Exercise:
In the following material, identify every line holding the string "substitutional" and return it.
........
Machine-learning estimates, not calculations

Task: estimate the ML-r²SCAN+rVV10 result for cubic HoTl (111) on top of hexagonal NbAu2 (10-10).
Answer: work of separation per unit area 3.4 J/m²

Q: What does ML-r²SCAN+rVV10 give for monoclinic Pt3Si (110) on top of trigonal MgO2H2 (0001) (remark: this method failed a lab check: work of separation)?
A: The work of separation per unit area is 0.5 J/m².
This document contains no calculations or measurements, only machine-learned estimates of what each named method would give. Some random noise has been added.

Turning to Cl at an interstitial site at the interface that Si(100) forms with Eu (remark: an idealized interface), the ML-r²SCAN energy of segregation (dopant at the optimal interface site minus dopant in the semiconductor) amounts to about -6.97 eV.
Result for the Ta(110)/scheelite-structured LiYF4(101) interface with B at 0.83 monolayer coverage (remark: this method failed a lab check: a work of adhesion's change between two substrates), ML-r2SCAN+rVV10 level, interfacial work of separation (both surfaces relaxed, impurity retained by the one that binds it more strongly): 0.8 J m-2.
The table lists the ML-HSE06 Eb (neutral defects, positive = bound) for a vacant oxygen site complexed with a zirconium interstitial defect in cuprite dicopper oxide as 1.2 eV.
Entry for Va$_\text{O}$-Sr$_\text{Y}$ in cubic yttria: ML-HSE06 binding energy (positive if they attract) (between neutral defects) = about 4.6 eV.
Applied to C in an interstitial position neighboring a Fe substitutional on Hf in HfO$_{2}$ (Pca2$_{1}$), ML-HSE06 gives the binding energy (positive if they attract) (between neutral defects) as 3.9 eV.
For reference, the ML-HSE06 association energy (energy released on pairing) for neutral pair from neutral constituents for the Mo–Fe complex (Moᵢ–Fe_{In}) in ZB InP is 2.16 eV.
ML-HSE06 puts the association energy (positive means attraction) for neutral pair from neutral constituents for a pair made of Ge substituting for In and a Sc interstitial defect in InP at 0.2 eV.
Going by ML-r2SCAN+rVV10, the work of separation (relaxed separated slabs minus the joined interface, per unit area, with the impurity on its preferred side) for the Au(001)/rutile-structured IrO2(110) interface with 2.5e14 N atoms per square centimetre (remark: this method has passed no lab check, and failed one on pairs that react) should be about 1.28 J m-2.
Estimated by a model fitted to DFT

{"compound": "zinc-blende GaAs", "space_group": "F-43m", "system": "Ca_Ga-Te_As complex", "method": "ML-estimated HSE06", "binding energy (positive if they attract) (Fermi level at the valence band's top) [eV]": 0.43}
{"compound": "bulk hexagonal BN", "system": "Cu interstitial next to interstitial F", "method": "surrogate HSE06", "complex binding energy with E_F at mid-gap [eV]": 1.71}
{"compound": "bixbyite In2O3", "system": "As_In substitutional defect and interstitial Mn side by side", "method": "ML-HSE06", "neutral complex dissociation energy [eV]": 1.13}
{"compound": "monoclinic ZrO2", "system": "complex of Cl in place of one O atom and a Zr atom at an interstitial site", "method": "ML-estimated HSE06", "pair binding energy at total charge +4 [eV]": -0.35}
........
Result:
Applied to C in an interstitial position neighboring a Fe substitutional on Hf in HfO$_{2}$ (Pca2$_{1}$), ML-HSE06 gives the binding energy (positive if they attract) (between neutral defects) as 3.9 eV.
{"compound": "bixbyite In2O3", "system": "As_In substitutional defect and interstitial Mn side by side", "method": "ML-HSE06", "neutral complex dissociation energy [eV]": 1.13}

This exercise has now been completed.